▸ **Task description**
Reproduce only the lines that run from the line with "ML-r²SCAN run on" to the last line of the material, both ends included, exactly as they appear.

▸ **Data for this exercise**
Predictions of a model fitted to DFT for materials that may not exist

[ML-HSE06] VOSe [P3m1, trigonal]: predicted band-gap energy = 0.00 eV
[ML-HSE06+D3] TaNbO2I4 [P1, triclinic]: predicted band-gap energy = 1.52 eV
[ML-HSE06] La3ZnAlO7 [P6_3, hexagonal]: predicted band-gap energy = 5.07 eV
[ML-HSE06] ScPu2Br6 [C2/m, monoclinic]: predicted band-gap energy = 0.25 eV
[ML-HSE06] Ca2SSe [Pmmn]: predicted band-gap energy = 3.09 eV
[ML-PBE0] Sr3Sc3BiV2O14 [P-1, triclinic]: predicted band-gap energy = 5.04 eV
[ML-HSE06] KCdNiCl6 [C2, monoclinic]: predicted band-gap energy = 1.34 eV
[ML-HSE06] Li3MgNbO5 [P-1]: predicted band-gap energy = 5.37 eV
[ML-HSE06] LaHfAsO6 [Fdd2, orthorhombic]: predicted band-gap energy = 5.33 eV
[ML-HSE06] NbBr4 [C2/m]: predicted band-gap energy = 1.79 eV
[ML-HSE06] K10SrFe6H30 [P-1, triclinic]: predicted band-gap energy = 2.97 eV
[ML-HSE06] In3Mo3W2O6F28 [P-1]: predicted band-gap energy = 3.28 eV
[ML-HSE06] CsBaSrH3S [I4mm, tetragonal]: predicted band-gap energy = 3.44 eV
[ML-HSE06] KYMgTe3 [Cmcm, orthorhombic]: predicted band-gap energy = 2.33 eV
[ML-HSE06] Y2InSi6Te3Ir5 [P3, trigonal]: predicted band-gap energy = 0.17 eV
[ML-HSE06] SeGa2 [Fm-3m, cubic]: predicted band-gap energy = 0.00 eV
[ML-DD-r²SCANH] Zn32O16TeS15 [I-4]: predicted band-gap energy = 2.68 eV
[ML-HSE06] KOsH2Br8 [P-1, triclinic]: predicted band-gap energy = 1.59 eV
[ML-HSE06] TaGeSbTe3 [Imm2]: predicted band-gap energy = 0.00 eV
[ML-HSE06] Mg5CoPdO8 [Immm]: predicted band-gap energy = 1.85 eV
[ML-HSE06] Rb2InI3O12 [C2/m]: predicted band-gap energy = 3.36 eV
[ML-HSE06] Li3P8S6Cl3 [Cmcm, orthorhombic]: predicted band-gap energy = 3.32 eV
[ML-HSE06] SeZrTiO6 [P4_2nm, tetragonal]: predicted band-gap energy = 3.47 eV
[ML-HSE06] Li4Cr3RuO8 [Pm, monoclinic]: predicted band-gap energy = 2.43 eV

## LaRh3Sn2 (space group P6mm)
ML-DFT-r2SCAN results
imaginary dielectric function ε_2 (interband only) at 0.5 eV: 31.6

## cubic AlSb(110) grown on cubic PbTe(100)
ML-r²SCAN+rVV10 with HSE06 band edges results
conduction band offset ΔE_c (positive if lower in PbTe): 1.39 eV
Approximate values from a learned model for real and hypothetical materials.

ML-r2SCAN+U run on Fr2PuO3 (space group Cmc21), (110)-oriented surface, from the bulk band edges finished: ionisation energy = 2.71 eV
ML-r²SCAN run on amorphous B35Si10Te29Se26 (remark: a learned potential made the glass) finished: zero-frequency dielectric constant = 10.1
ML-r2SCAN with HSE06's shift run on amorphous Si54Co32Zr14 oxynitride with 10% N (remark: a learned potential made the glass; this method failed a lab check) finished: estimated Tauc-plot optical bandgap = 4.58 eV
ML-r2SCAN+rVV10 run on Cu(100)/Nb3Al2C(100) interface (remark: this method failed a lab check) finished: W_sep = 3.43 J/m²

▸ **Answer**
ML-r²SCAN run on amorphous B35Si10Te29Se26 (remark: a learned potential made the glass) finished: zero-frequency dielectric constant = 10.1
ML-r2SCAN with HSE06's shift run on amorphous Si54Co32Zr14 oxynitride with 10% N (remark: a learned potential made the glass; this method failed a lab check) finished: estimated Tauc-plot optical bandgap = 4.58 eV
ML-r2SCAN+rVV10 run on Cu(100)/Nb3Al2C(100) interface (remark: this method failed a lab check) finished: W_sep = 3.43 J/m²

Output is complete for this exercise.